WORK TASK — Go through the records and report each line holding the string "intraband".

DATA —
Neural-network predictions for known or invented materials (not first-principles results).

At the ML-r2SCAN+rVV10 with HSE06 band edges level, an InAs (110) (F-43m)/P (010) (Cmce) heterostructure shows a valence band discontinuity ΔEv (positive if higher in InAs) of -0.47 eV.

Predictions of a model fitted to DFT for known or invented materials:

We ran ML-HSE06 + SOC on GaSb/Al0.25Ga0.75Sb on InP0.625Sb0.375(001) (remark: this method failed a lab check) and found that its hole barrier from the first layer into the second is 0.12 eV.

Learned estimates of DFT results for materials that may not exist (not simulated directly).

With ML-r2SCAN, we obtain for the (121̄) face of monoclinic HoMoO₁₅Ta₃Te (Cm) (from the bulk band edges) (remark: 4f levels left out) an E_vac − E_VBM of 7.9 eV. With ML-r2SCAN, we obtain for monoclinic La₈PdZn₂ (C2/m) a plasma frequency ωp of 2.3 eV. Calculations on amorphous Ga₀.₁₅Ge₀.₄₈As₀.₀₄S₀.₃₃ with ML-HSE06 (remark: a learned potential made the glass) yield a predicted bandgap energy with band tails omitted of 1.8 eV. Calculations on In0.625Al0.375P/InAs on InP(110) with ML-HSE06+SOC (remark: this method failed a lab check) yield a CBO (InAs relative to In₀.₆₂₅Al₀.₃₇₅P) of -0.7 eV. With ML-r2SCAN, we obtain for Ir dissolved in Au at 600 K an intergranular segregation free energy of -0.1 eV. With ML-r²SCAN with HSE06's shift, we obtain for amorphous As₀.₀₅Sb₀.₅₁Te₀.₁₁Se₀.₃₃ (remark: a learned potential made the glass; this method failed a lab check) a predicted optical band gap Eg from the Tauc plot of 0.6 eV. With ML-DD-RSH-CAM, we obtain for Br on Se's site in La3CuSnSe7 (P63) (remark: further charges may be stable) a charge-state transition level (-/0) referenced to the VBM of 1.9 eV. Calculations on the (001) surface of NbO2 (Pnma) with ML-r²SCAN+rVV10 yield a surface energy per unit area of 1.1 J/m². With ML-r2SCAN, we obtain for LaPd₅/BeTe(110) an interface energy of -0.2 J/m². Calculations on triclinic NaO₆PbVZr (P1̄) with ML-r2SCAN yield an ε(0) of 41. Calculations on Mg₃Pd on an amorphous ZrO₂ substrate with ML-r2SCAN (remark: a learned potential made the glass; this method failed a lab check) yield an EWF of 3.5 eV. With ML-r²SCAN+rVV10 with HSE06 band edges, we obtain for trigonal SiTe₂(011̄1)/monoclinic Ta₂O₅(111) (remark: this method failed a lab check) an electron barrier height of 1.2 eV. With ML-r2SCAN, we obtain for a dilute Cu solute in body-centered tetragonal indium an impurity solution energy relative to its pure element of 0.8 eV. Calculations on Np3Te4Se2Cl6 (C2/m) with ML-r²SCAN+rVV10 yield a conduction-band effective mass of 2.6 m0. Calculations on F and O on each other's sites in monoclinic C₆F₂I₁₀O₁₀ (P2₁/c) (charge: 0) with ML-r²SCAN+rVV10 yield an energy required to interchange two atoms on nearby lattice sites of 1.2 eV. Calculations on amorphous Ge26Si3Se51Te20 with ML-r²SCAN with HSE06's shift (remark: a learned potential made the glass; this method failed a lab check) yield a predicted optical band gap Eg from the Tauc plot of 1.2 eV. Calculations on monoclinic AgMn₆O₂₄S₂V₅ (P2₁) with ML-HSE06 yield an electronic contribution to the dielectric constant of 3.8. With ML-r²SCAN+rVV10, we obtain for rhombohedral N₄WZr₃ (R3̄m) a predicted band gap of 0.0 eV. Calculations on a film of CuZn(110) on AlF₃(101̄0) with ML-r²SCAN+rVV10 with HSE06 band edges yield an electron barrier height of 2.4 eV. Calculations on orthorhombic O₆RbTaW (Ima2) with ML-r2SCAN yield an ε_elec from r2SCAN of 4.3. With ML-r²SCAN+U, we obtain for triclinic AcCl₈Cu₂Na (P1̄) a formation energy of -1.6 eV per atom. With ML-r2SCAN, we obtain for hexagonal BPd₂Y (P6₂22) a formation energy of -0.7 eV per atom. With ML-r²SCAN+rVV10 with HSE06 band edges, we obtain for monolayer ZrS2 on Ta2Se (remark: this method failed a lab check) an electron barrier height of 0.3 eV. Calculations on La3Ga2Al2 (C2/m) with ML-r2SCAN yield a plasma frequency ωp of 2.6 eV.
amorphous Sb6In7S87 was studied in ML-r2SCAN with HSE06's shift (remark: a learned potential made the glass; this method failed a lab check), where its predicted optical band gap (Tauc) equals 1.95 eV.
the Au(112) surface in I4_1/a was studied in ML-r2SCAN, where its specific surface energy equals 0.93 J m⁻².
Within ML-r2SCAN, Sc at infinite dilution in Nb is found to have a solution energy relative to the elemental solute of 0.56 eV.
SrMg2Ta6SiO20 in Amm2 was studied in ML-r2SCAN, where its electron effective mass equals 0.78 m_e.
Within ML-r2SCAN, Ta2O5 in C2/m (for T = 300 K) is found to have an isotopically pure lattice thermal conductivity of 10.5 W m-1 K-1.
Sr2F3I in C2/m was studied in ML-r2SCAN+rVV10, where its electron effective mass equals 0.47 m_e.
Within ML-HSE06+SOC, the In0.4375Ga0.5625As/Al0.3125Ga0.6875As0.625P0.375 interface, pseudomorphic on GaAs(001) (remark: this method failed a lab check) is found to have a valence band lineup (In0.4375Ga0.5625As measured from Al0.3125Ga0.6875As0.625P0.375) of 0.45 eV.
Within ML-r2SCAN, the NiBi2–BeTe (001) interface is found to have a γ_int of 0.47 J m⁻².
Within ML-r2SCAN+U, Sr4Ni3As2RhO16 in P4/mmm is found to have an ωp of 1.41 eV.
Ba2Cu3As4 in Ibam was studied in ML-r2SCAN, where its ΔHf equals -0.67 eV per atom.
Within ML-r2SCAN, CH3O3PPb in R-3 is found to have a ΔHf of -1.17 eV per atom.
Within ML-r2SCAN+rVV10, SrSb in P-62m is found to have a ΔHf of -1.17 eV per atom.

---

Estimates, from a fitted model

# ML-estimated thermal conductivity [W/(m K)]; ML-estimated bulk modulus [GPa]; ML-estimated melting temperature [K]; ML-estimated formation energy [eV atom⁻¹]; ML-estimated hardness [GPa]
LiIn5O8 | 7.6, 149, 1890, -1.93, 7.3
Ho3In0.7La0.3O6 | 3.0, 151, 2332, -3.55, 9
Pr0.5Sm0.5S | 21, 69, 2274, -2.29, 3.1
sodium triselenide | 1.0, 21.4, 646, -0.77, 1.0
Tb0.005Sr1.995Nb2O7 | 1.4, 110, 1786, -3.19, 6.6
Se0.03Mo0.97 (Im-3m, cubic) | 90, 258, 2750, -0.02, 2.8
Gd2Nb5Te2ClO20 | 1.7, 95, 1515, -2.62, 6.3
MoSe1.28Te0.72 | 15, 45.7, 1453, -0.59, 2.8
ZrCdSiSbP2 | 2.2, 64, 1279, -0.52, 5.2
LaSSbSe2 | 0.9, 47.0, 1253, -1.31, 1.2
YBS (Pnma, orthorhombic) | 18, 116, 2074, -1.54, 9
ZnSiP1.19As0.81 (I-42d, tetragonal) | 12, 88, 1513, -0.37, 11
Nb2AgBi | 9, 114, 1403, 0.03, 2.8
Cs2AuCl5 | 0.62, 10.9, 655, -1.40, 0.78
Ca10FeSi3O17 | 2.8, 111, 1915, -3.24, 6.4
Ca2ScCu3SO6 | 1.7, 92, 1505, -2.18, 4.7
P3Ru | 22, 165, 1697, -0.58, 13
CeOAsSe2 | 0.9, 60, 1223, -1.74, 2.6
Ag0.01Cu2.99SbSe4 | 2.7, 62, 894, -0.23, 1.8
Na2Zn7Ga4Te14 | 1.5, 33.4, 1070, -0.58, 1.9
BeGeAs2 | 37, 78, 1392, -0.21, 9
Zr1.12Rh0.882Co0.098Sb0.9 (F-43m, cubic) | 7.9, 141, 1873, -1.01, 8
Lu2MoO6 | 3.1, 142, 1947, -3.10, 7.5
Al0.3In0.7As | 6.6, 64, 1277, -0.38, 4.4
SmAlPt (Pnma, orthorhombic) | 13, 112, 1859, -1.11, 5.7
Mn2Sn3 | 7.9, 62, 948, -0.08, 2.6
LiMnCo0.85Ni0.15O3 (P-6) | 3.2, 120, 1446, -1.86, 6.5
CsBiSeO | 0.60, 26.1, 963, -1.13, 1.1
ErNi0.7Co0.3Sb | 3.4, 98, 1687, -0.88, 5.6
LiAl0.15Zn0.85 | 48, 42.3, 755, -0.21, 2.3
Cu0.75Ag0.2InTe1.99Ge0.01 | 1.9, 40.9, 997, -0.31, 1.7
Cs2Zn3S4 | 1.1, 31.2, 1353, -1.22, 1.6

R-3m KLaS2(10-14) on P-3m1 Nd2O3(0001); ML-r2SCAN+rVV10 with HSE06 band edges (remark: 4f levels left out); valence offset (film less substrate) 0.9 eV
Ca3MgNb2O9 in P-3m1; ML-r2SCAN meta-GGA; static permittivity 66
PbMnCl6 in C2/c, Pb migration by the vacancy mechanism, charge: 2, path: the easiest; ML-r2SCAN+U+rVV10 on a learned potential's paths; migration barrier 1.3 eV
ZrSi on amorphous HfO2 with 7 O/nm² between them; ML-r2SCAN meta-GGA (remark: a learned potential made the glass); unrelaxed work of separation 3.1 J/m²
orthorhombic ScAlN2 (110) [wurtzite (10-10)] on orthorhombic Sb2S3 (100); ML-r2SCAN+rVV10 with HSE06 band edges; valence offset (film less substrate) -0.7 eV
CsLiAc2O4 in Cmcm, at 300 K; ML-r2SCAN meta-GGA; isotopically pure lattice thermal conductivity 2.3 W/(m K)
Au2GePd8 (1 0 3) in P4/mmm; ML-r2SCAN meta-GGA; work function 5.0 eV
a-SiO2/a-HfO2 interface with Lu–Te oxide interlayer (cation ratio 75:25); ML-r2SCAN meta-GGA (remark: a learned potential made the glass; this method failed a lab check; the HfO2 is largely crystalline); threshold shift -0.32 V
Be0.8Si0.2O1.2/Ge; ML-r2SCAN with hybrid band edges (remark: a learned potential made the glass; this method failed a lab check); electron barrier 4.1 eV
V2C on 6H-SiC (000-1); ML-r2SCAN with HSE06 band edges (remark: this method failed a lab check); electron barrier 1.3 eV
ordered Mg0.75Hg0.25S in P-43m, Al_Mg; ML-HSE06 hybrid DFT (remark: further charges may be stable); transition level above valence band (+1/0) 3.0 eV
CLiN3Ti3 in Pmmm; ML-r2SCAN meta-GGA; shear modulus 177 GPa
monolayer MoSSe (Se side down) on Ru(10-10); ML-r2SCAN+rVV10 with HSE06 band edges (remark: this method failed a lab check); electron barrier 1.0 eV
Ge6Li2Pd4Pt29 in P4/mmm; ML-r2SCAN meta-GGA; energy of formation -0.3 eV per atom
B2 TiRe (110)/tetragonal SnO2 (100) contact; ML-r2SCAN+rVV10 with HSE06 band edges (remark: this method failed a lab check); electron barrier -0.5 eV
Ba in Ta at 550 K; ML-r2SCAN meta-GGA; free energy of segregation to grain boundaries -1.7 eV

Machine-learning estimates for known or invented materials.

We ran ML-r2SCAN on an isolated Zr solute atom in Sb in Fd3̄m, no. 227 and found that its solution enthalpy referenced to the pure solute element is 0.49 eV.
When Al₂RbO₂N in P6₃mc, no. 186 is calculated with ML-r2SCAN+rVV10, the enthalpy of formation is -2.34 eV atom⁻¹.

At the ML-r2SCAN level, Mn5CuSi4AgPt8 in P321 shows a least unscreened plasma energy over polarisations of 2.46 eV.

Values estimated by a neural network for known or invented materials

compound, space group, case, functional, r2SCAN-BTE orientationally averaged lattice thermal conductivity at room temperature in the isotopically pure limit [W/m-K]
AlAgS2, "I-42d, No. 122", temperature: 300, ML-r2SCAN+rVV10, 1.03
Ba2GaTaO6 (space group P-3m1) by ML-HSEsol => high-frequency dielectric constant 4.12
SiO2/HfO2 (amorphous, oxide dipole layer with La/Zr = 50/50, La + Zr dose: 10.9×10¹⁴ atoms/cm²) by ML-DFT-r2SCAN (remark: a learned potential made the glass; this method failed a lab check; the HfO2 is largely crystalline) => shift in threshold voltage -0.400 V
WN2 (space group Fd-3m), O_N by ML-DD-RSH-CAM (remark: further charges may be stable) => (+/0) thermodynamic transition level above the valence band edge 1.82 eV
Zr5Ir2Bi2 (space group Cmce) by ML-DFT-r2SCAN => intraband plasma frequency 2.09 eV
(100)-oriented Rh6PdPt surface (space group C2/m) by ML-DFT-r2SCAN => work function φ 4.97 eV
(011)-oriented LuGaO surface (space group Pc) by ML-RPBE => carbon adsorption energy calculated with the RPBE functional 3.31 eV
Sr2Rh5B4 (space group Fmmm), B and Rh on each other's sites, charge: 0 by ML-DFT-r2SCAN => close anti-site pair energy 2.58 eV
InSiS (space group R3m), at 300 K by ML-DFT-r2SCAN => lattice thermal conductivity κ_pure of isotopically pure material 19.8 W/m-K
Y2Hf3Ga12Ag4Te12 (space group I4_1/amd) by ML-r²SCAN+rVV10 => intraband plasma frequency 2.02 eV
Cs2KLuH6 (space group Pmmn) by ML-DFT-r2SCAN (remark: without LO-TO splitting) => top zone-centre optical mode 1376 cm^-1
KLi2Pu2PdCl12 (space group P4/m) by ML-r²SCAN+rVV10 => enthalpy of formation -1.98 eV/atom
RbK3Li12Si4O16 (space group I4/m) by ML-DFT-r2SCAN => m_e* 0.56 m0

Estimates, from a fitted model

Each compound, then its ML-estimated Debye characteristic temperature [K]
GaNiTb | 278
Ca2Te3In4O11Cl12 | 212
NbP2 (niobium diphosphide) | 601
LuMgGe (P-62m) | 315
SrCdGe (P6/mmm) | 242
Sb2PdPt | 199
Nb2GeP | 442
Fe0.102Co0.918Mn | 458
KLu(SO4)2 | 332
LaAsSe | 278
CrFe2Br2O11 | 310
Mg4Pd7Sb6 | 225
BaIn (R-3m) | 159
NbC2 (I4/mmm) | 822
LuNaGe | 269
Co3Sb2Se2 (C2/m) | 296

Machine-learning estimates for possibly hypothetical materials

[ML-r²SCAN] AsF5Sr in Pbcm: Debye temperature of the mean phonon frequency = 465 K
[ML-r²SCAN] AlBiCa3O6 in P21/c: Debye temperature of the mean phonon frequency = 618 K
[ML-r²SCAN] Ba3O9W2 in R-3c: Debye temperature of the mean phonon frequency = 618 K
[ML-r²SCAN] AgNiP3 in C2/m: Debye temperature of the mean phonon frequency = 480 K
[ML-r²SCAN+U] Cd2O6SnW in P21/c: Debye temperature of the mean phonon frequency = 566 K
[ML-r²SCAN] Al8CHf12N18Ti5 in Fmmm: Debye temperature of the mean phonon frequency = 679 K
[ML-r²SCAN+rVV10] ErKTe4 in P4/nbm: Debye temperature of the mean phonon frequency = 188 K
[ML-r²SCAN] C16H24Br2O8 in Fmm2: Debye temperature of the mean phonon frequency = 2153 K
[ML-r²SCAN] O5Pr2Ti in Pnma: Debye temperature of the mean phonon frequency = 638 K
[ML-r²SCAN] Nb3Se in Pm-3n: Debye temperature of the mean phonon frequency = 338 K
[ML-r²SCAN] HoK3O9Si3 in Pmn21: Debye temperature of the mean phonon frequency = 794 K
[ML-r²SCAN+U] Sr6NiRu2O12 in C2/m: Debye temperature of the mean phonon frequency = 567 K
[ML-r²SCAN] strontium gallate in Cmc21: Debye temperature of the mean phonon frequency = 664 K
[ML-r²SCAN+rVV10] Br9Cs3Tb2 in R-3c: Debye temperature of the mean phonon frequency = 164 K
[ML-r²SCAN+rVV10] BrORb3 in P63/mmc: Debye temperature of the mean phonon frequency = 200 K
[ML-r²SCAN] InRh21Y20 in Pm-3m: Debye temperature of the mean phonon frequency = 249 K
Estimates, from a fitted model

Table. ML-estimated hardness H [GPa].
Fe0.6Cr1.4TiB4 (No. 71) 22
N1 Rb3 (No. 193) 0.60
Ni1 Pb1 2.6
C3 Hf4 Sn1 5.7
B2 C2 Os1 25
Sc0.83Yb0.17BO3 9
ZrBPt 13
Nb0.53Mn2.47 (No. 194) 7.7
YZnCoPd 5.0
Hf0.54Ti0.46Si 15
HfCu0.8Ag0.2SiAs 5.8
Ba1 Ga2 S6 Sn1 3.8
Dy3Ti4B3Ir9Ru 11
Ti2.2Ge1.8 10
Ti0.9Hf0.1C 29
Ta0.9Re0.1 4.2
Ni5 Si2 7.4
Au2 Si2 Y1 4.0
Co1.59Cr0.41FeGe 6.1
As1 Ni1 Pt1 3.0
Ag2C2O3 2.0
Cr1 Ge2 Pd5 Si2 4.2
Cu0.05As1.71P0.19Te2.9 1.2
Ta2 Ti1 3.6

SOLUTION FOR THIS EXERCISE —
Zr5Ir2Bi2 (space group Cmce) by ML-DFT-r2SCAN => intraband plasma frequency 2.09 eV
Y2Hf3Ga12Ag4Te12 (space group I4_1/amd) by ML-r²SCAN+rVV10 => intraband plasma frequency 2.02 eV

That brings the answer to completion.